## Exercise goal
Look for the word "rhombohedral". Copy every line of the listing where it occurs.
- - - -
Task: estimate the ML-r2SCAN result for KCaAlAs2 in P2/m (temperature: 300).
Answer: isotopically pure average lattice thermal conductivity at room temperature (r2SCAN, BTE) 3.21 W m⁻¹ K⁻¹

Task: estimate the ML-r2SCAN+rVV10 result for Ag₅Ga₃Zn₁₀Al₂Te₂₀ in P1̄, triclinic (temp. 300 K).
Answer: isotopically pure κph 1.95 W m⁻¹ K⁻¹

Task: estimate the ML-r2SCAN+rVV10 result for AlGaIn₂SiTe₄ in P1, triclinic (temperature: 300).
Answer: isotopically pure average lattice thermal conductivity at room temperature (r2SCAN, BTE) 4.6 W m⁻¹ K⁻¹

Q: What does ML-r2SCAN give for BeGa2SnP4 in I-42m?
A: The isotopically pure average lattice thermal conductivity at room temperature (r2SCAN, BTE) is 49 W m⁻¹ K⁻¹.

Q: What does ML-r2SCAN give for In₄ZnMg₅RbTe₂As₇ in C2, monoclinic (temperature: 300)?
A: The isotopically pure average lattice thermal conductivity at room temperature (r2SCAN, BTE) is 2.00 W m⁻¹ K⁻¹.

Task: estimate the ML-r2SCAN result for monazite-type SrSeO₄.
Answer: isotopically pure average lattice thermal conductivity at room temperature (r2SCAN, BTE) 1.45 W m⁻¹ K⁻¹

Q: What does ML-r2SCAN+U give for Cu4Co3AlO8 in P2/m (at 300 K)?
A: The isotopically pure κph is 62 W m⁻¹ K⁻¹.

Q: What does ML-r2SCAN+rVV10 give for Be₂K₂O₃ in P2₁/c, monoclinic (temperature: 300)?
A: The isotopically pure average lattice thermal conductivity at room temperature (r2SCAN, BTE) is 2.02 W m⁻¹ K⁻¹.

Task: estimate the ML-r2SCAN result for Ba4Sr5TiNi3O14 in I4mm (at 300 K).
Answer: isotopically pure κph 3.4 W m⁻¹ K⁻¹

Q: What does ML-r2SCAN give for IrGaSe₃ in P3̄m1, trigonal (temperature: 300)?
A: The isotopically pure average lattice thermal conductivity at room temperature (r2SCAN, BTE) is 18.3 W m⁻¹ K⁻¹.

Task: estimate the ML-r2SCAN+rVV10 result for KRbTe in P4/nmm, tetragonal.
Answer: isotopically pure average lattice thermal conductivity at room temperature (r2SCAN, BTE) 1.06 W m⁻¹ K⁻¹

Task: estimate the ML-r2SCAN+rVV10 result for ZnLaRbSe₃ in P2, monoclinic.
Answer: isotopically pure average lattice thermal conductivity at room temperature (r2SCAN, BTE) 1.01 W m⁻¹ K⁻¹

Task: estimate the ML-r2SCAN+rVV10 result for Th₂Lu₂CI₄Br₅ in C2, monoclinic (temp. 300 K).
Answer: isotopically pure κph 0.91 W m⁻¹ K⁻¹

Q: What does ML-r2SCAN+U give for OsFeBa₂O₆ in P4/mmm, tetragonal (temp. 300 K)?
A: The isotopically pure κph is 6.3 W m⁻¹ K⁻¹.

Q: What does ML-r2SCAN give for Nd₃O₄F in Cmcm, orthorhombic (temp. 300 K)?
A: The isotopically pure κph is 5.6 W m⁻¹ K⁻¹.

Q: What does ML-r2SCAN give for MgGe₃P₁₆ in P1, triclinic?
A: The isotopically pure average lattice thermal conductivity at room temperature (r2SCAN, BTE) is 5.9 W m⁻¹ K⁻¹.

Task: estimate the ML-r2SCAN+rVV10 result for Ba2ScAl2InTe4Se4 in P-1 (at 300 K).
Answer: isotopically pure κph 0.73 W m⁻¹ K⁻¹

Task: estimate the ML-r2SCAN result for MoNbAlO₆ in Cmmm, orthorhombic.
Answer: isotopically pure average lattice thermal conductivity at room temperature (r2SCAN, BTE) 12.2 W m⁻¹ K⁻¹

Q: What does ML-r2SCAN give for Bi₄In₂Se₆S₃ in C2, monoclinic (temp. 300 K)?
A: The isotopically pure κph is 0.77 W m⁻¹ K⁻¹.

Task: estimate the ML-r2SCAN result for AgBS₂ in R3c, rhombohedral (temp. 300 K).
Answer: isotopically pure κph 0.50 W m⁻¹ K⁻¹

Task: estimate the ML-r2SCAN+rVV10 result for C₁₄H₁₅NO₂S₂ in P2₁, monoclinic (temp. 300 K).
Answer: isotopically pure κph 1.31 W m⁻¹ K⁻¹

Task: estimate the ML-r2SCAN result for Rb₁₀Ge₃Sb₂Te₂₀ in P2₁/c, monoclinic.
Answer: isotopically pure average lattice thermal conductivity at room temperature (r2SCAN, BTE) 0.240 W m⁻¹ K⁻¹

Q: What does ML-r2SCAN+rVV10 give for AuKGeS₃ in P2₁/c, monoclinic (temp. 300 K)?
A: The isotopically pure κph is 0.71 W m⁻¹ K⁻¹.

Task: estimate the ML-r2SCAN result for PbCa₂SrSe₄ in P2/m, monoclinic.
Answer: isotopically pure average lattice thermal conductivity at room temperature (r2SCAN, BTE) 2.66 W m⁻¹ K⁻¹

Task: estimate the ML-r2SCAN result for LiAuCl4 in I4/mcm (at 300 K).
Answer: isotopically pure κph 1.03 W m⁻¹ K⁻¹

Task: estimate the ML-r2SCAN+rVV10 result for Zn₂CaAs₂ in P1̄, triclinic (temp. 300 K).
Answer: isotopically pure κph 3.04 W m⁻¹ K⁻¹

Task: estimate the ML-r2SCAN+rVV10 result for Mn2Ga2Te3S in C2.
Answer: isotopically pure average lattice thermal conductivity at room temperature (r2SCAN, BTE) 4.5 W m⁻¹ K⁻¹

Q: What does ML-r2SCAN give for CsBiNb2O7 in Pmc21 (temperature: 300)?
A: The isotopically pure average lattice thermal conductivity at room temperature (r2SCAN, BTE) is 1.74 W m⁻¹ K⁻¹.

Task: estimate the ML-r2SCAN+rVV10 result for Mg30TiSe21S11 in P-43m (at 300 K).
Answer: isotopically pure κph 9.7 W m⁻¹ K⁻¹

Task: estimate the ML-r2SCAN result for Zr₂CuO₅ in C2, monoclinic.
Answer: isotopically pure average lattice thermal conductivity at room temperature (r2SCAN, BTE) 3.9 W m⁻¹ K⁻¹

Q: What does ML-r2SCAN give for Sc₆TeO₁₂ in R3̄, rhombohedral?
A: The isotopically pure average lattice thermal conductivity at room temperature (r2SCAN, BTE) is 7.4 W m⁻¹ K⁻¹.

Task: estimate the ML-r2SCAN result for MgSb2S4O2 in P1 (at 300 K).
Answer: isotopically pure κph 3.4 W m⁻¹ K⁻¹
- - - -
## Task solution
Task: estimate the ML-r2SCAN result for AgBS₂ in R3c, rhombohedral (temp. 300 K).
Q: What does ML-r2SCAN give for Sc₆TeO₁₂ in R3̄, rhombohedral?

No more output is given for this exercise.